▸ EXERCISE AIM: Transcribe every record beneath, precisely as written.

========================================

r2SCAN + a Boltzmann size-effect model run on CaZn5 (space group P6/mmm), (11-20) top surface, current in that plane and perpendicular to [0001], single crystal with fully diffuse surfaces (remark: not checked against measurements; its bulk resistivity comes from a calculation that missed its lab check) finished: square-wire resistivity at 295 K and 5 nm linewidth = 37.7 μΩ-cm, square-wire resistivity at 295 K and 10 nm linewidth = 25.4 μΩ-cm, square-wire resistivity at 295 K and 20 nm linewidth = 19.4 μΩ-cm
PBEsol + a Boltzmann size-effect model run on Ga2 Ir1 Li1 (space group Fm-3m, No. 225), no grain boundaries, completely diffuse surface scattering, orientation average (remark: not checked against measurements; its bulk resistivity comes from a calculation that missed its lab check) finished: square-wire resistivity at 295 K and 5 nm linewidth = 32.4 μΩ-cm, square-wire resistivity at 295 K and 10 nm linewidth = 24.3 μΩ-cm, square-wire resistivity at 295 K and 20 nm linewidth = 20.3 μΩ-cm, square-wire resistivity at 295 K and 50 nm linewidth = 18.1 μΩ-cm
r2SCAN + a Boltzmann size-effect model run on tetragonal tin monophosphide, (111) single crystal, transport along [1-10], fully diffuse surface scattering (p = 0) (remark: not checked against measurements; its bulk resistivity comes from a calculation that missed its lab check) finished: square-wire resistivity at 295 K and 5 nm linewidth = 14.7 μΩ-cm, square-wire resistivity at 295 K and 10 nm linewidth = 10.3 μΩ-cm, square-wire resistivity at 295 K and 20 nm linewidth = 8.13 μΩ-cm
RPBE + a Boltzmann size-effect model run on Ca1 Ge2 Ni2 (space group I4/mmm, No. 139), no grain boundaries, completely diffuse surface scattering, orientation average (remark: not checked against measurements; its bulk resistivity comes from a calculation that missed its lab check) finished: square-wire resistivity at 295 K and 5 nm linewidth = 40.5 μΩ-cm, square-wire resistivity at 295 K and 10 nm linewidth = 30.2 μΩ-cm, square-wire resistivity at 295 K and 20 nm linewidth = 25.2 μΩ-cm, square-wire resistivity at 295 K and 50 nm linewidth = 22.3 μΩ-cm
r2SCAN + a Boltzmann size-effect model run on Ag2 Ge2 Sr1 (space group I4/mmm, No. 139), (111) single crystal, transport along [1-10], fully diffuse surface scattering (p = 0) (remark: not checked against measurements; its bulk resistivity comes from a calculation that missed its lab check) finished: square-wire resistivity at 295 K and 5 nm linewidth = 54.5 μΩ-cm, square-wire resistivity at 295 K and 10 nm linewidth = 34.8 μΩ-cm, square-wire resistivity at 295 K and 20 nm linewidth = 24.8 μΩ-cm
r2SCAN + a Boltzmann size-effect model run on Ag2 Ge1 Li1 (space group Fm-3m, No. 225), (110) single crystal, transport along [1-10], fully diffuse surface scattering (p = 0) (remark: not checked against measurements; its bulk resistivity comes from a calculation that missed its lab check; the phonons aren't converged) finished: square-wire resistivity at 295 K and 5 nm linewidth = 36.8 μΩ-cm, square-wire resistivity at 295 K and 10 nm linewidth = 24.6 μΩ-cm, square-wire resistivity at 295 K and 20 nm linewidth = 18.6 μΩ-cm
r2SCAN + a Boltzmann size-effect model run on Be1 Pd2 (space group I4/mmm, No. 139), no grain boundaries, completely diffuse surface scattering, orientation average (remark: not checked against measurements; its bulk resistivity comes from a calculation that missed its lab check) finished: square-wire resistivity at 295 K and 5 nm linewidth = 21.4 μΩ-cm, square-wire resistivity at 295 K and 10 nm linewidth = 12.6 μΩ-cm, square-wire resistivity at 295 K and 20 nm linewidth = 8.08 μΩ-cm, square-wire resistivity at 295 K and 50 nm linewidth = 5.28 μΩ-cm
r2SCAN + a Boltzmann size-effect model run on Al8 Mo3 (space group C2/m, No. 12), single-crystalline, (010) top surface, in-plane current with I ⟂ [100], specularity parameter p = 0 at all surfaces (remark: not checked against measurements; its bulk resistivity comes from a calculation that missed its lab check; it has a gap in HSE06, so may be no metal) finished: square-wire resistivity at 295 K and 5 nm linewidth = 977 μΩ-cm, square-wire resistivity at 295 K and 10 nm linewidth = 591 μΩ-cm, square-wire resistivity at 295 K and 20 nm linewidth = 388 μΩ-cm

========================================

▸ ANSWER TO THE PROBLEM:
r2SCAN + a Boltzmann size-effect model run on CaZn5 (space group P6/mmm), (11-20) top surface, current in that plane and perpendicular to [0001], single crystal with fully diffuse surfaces (remark: not checked against measurements; its bulk resistivity comes from a calculation that missed its lab check) finished: square-wire resistivity at 295 K and 5 nm linewidth = 37.7 μΩ-cm, square-wire resistivity at 295 K and 10 nm linewidth = 25.4 μΩ-cm, square-wire resistivity at 295 K and 20 nm linewidth = 19.4 μΩ-cm
PBEsol + a Boltzmann size-effect model run on Ga2 Ir1 Li1 (space group Fm-3m, No. 225), no grain boundaries, completely diffuse surface scattering, orientation average (remark: not checked against measurements; its bulk resistivity comes from a calculation that missed its lab check) finished: square-wire resistivity at 295 K and 5 nm linewidth = 32.4 μΩ-cm, square-wire resistivity at 295 K and 10 nm linewidth = 24.3 μΩ-cm, square-wire resistivity at 295 K and 20 nm linewidth = 20.3 μΩ-cm, square-wire resistivity at 295 K and 50 nm linewidth = 18.1 μΩ-cm
r2SCAN + a Boltzmann size-effect model run on tetragonal tin monophosphide, (111) single crystal, transport along [1-10], fully diffuse surface scattering (p = 0) (remark: not checked against measurements; its bulk resistivity comes from a calculation that missed its lab check) finished: square-wire resistivity at 295 K and 5 nm linewidth = 14.7 μΩ-cm, square-wire resistivity at 295 K and 10 nm linewidth = 10.3 μΩ-cm, square-wire resistivity at 295 K and 20 nm linewidth = 8.13 μΩ-cm
RPBE + a Boltzmann size-effect model run on Ca1 Ge2 Ni2 (space group I4/mmm, No. 139), no grain boundaries, completely diffuse surface scattering, orientation average (remark: not checked against measurements; its bulk resistivity comes from a calculation that missed its lab check) finished: square-wire resistivity at 295 K and 5 nm linewidth = 40.5 μΩ-cm, square-wire resistivity at 295 K and 10 nm linewidth = 30.2 μΩ-cm, square-wire resistivity at 295 K and 20 nm linewidth = 25.2 μΩ-cm, square-wire resistivity at 295 K and 50 nm linewidth = 22.3 μΩ-cm
r2SCAN + a Boltzmann size-effect model run on Ag2 Ge2 Sr1 (space group I4/mmm, No. 139), (111) single crystal, transport along [1-10], fully diffuse surface scattering (p = 0) (remark: not checked against measurements; its bulk resistivity comes from a calculation that missed its lab check) finished: square-wire resistivity at 295 K and 5 nm linewidth = 54.5 μΩ-cm, square-wire resistivity at 295 K and 10 nm linewidth = 34.8 μΩ-cm, square-wire resistivity at 295 K and 20 nm linewidth = 24.8 μΩ-cm
r2SCAN + a Boltzmann size-effect model run on Ag2 Ge1 Li1 (space group Fm-3m, No. 225), (110) single crystal, transport along [1-10], fully diffuse surface scattering (p = 0) (remark: not checked against measurements; its bulk resistivity comes from a calculation that missed its lab check; the phonons aren't converged) finished: square-wire resistivity at 295 K and 5 nm linewidth = 36.8 μΩ-cm, square-wire resistivity at 295 K and 10 nm linewidth = 24.6 μΩ-cm, square-wire resistivity at 295 K and 20 nm linewidth = 18.6 μΩ-cm
r2SCAN + a Boltzmann size-effect model run on Be1 Pd2 (space group I4/mmm, No. 139), no grain boundaries, completely diffuse surface scattering, orientation average (remark: not checked against measurements; its bulk resistivity comes from a calculation that missed its lab check) finished: square-wire resistivity at 295 K and 5 nm linewidth = 21.4 μΩ-cm, square-wire resistivity at 295 K and 10 nm linewidth = 12.6 μΩ-cm, square-wire resistivity at 295 K and 20 nm linewidth = 8.08 μΩ-cm, square-wire resistivity at 295 K and 50 nm linewidth = 5.28 μΩ-cm
r2SCAN + a Boltzmann size-effect model run on Al8 Mo3 (space group C2/m, No. 12), single-crystalline, (010) top surface, in-plane current with I ⟂ [100], specularity parameter p = 0 at all surfaces (remark: not checked against measurements; its bulk resistivity comes from a calculation that missed its lab check; it has a gap in HSE06, so may be no metal) finished: square-wire resistivity at 295 K and 5 nm linewidth = 977 μΩ-cm, square-wire resistivity at 295 K and 10 nm linewidth = 591 μΩ-cm, square-wire resistivity at 295 K and 20 nm linewidth = 388 μΩ-cm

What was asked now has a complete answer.